## Directions for this task
Among the records that follow, find each line holding the word "space" and copy it.

=== Section Start ===

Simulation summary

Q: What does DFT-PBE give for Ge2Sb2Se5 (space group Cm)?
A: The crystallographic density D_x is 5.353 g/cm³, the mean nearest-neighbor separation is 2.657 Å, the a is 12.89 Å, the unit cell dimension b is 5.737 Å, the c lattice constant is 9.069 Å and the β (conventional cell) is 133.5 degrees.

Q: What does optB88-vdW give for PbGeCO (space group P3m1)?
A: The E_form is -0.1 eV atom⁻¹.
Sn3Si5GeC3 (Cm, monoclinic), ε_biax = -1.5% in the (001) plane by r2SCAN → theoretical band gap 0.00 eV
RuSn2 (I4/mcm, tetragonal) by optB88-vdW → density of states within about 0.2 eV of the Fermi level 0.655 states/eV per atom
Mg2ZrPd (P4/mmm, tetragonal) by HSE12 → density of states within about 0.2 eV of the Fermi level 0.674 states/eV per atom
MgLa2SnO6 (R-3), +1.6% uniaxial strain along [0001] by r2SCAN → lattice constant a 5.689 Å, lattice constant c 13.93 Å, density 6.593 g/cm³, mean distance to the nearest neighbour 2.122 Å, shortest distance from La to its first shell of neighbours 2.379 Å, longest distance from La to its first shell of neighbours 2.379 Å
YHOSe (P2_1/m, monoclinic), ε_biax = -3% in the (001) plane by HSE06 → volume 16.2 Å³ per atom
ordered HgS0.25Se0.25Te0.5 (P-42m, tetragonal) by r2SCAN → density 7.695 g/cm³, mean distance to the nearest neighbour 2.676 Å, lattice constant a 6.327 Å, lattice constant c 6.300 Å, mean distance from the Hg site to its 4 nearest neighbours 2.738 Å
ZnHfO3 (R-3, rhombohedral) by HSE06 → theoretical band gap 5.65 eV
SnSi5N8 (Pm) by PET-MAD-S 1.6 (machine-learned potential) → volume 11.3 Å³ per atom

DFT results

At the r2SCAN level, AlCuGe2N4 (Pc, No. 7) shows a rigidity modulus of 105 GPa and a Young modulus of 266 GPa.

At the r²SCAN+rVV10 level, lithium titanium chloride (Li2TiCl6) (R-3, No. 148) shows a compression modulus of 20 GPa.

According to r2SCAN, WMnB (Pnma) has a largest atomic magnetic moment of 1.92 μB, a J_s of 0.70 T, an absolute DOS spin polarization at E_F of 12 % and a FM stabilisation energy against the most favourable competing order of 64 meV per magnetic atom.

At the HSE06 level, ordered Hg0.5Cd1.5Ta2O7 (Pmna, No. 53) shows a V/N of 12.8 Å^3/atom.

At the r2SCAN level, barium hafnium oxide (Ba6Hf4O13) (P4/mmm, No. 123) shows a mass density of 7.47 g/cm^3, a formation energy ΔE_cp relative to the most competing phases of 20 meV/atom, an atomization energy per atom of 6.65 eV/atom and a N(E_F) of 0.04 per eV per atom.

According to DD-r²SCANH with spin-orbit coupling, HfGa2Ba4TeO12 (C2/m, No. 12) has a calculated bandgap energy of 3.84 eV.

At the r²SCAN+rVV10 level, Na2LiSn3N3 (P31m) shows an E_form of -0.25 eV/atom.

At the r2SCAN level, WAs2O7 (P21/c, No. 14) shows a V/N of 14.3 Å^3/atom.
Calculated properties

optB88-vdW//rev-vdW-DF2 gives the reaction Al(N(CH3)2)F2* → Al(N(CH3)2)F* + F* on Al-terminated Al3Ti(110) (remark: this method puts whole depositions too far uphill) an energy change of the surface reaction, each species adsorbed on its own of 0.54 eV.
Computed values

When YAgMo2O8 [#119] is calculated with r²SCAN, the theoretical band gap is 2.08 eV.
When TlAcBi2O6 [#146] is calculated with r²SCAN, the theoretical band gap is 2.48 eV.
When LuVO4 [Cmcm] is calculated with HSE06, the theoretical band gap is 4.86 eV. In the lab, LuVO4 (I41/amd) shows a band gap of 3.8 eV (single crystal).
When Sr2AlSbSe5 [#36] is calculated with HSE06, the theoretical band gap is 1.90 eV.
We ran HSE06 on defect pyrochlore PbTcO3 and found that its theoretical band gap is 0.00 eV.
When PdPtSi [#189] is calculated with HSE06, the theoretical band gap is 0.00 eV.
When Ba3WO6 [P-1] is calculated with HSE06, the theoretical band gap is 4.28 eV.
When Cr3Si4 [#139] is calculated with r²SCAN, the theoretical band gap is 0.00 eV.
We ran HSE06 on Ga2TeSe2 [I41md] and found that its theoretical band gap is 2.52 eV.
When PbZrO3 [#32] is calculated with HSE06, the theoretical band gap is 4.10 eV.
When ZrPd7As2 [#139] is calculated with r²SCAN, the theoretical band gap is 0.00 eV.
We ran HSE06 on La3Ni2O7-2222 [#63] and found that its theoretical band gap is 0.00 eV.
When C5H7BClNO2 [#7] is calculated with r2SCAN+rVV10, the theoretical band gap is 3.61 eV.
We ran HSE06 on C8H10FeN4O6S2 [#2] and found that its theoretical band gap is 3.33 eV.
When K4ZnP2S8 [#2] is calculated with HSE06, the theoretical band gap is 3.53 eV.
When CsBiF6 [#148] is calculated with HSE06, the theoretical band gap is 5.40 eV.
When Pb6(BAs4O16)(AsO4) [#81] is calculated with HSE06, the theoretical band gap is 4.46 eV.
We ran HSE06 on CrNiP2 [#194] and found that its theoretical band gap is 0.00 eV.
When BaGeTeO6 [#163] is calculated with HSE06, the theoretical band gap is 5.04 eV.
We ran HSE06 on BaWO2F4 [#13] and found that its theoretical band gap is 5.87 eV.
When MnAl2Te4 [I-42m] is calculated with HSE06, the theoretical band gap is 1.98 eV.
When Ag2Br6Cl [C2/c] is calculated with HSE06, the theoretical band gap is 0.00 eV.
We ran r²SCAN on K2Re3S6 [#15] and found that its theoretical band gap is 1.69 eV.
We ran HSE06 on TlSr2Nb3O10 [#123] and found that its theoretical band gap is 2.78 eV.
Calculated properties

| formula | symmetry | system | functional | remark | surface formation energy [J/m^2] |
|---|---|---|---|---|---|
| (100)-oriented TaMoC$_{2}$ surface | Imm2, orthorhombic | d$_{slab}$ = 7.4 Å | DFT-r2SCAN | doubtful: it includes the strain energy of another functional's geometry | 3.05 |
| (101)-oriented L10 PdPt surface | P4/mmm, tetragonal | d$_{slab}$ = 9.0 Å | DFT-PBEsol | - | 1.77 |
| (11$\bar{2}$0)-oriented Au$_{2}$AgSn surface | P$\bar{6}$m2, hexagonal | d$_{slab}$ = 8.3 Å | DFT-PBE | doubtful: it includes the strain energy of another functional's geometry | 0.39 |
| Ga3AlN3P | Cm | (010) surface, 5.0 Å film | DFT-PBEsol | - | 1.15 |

=== Section End ===

## Answer to this exercise
Q: What does DFT-PBE give for Ge2Sb2Se5 (space group Cm)?
Q: What does optB88-vdW give for PbGeCO (space group P3m1)?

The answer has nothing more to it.